» **Task directions**
Only lines containing "affinity" are wanted from the data below. Copy those lines.

» **Dataset content**
When the S_Se^× defect (site 1 of 3) in PtSSe [P3m1, No. 156] (36-atom cell, from the pure elements) is calculated with rev-vdW-DF2, the formation energy is -0.2 eV.
We ran DFT-PBEsol on the V_Ca^× defect in Al2CaSi2 [P63/mmc, No. 194] (30-atom cell, from the pure elements) and found that its formation energy is 3.1 eV.
We ran DFT (LDA) on the (10-10) surface of YAlSi [P-62m] (12.1 Å film) and found that its work function is 3.3 eV.
When GaLa2Ni2(010) [C2/c, No. 15] (11.0 Å film) is calculated with EV93, the density of states within about 0.2 eV of the Fermi level is 0.834 states/eV per atom.
We ran DFT-PBEsol on the V_Sb^× defect (next to 6 Sb) in Sb3Sn [Pmm2, No. 25] (32-atom cell, Sn-rich) (remark: doubtful: it relaxed to a cell whose proportions differ from the given one's by over 8%) and found that its formation energy is 1.1 eV.
We ran hybrid DFT (HSE06) on AgCs2F6Rh(110) [Fm-3m, No. 225] (12.4 Å film) and found that its computed band gap is 3.1 eV.
When the Fe_V defect in lacunar spinel GaSe8V4 [F-43m, No. 216] (25% Fe) is calculated with PBEsol+DMFT, the largest lasting moment of a d shell in the paramagnet is 0.891 μB and the largest instantaneous moment of a d shell is 1.978 μB.
When a sheet of ordered W0.2Mo0.8S2 [Cm, No. 8] (1 layer) is calculated with HSE12, the computed band gap is 2.3 eV. When W0.2Mo0.8S2 (alloy) is measured, the optical gap is 1.82 eV (A exciton emission peak, exfoliated monolayer, photoluminescence).
When the Mg_Ti defect in ordered Hf0.75Ti0.25C [C2/m, No. 12] (1 in 6) is calculated with DFT-PBEsol, the density of states within about 0.4 eV of the Fermi level is 0.226 states/eV per atom.
We ran BEEF-vdW on Pb substituting for Sn in Pd9Sn2Bi [P4/mmm] (1 in 4) and found that its density of states within about 0.4 eV of the Fermi level is 0.374 states/eV per atom.
We ran HSE06+D3(BJ) on the Al_Si defect in 1T-SiTe2 (11.1% Al) (remark: doubtful) and found that its density of states within about 0.4 eV of the Fermi level is 0.285 states/eV per atom.
When IrCu [P4/nmm] is calculated with DFT-PBEsol, the elastic constant C13 is 199.7 GPa, the elastic constant C33 is 263.8 GPa, the elastic constant C44 is 150.9 GPa, the Poisson's ratio (Hill average) is 0.295, the longitudinal speed of sound in a polycrystal is 4.926 km/s and the transverse speed of sound in a polycrystal is 2.656 km/s.
We ran DFT (r2SCAN) on Ag2Br4Hg [I-4, No. 82] and found that its electron effective mass is 0.30 electron masses.
We ran DFT (r2SCAN) on PtAgCu3 [I4mm] and found that its density of states within about 0.4 eV of the Fermi level is 0.338 states/eV per atom.
When a neutral As interstitial in In4PAs2Sb [I-4] (32-atom cell) is calculated with DFT (LDA) (remark: doubtful), the net spin moment of the cell is 0.178 μB and the largest spin moment on one atom is 0.081 μB.
When Ga2GeMgN4 [Amm2, No. 38] is calculated with WC, the computed band gap is 0.3 eV.
When CaO8V2Zr(100) [I-4m2, No. 119] (10.5 Å film) is calculated with HISS+SOC, the ionization energy is 9.1 eV.
When Na6AsPS8 [Pm] is calculated with TPSS, the median energy of the optical transitions is 7.143 eV.
When the (100) surface of K2HOBr [P21/m] (19.0 Å film) is calculated with PBE0@PBE, the computed smallest direct gap is 5.705 eV.
When Nb substituting for Ru in FeSi-type RuSi [P213] (1 in 16) is calculated with DFT-PBEsol, the substitution energy is 0.8 eV.
When K2PRb(110) [Fm-3m, No. 225] (11.2 Å film) is calculated with HISS, the electron affinity is 1.7 eV.
When Co2NiRb2S4(110) [Fmmm, No. 69] (9.8 Å film) is calculated with DFT-PBEsol, the work function is 3.5 eV.
We ran DFT (r2SCAN) on Ag2Se3Si(010) [P21/c, No. 14] (3.4 Å film) and found that its electron affinity is 3.5 eV.
We ran r2SCAN+SOC on Al8Ir2Rh [Immm, No. 71] and found that its density of states within about 0.4 eV of the Fermi level is 0.242 states/eV per atom.
When a neutral La vacancy in LaGe5 [Immm] (24-atom cell) is calculated with DFT (r2SCAN), the mean outward shift of the defect site's first shell of neighbours is -0.055 Å and the largest shift of a host atom is 0.288 Å.
We ran DFT-PBEsol on O substituting for Cl in Cs2NaBiCl6 [Fm-3m] (1 in 18) and found that its net spin moment of the cell is 1 μB and its largest spin moment on one atom is 0.283 μB.
When the V_S^× defect in AgAl2LiS4 [I-42m, No. 121] (40-atom cell) is calculated with hybrid DFT (HSE06), the computed widest gap near the Fermi level is 2.689 eV and the computed gap between filled and empty levels is 2.689 eV.
When Ag5Mg4Zr(101) [P4/mmm, No. 123] (12.4 Å film) is calculated with GAM, the computed band gap is 0.0 eV.
When kesterite-type Cu2Se4SnZn is calculated with r2SCANh (remark: doubtful), the computed widest gap near the Fermi level is 0.641 eV. Experimentally, it has a band gap of 1.0 eV (kesterite, approximate value).
We ran TM on Nb5S2 [P-1, No. 2] and found that its density of states within about 0.4 eV of the Fermi level is 0.713 states/eV per atom.
We ran DFT-PBEsol on LiHSe [Ama2] and found that its density is 2.726 g/cm³, its mean distance to the nearest neighbour is 1.853 Å and its mean distance from Li to its 4 nearest neighbours is 2.590 Å.
When Ir4SSb4Te3 [R3, No. 146] is calculated with MACE-MPA-0+D3(BJ) (machine-learned potential), the formation energy is -0.5 eV per atom.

» **Your solution**
When K2PRb(110) [Fm-3m, No. 225] (11.2 Å film) is calculated with HISS, the electron affinity is 1.7 eV.
We ran DFT (r2SCAN) on Ag2Se3Si(010) [P21/c, No. 14] (3.4 Å film) and found that its electron affinity is 3.5 eV.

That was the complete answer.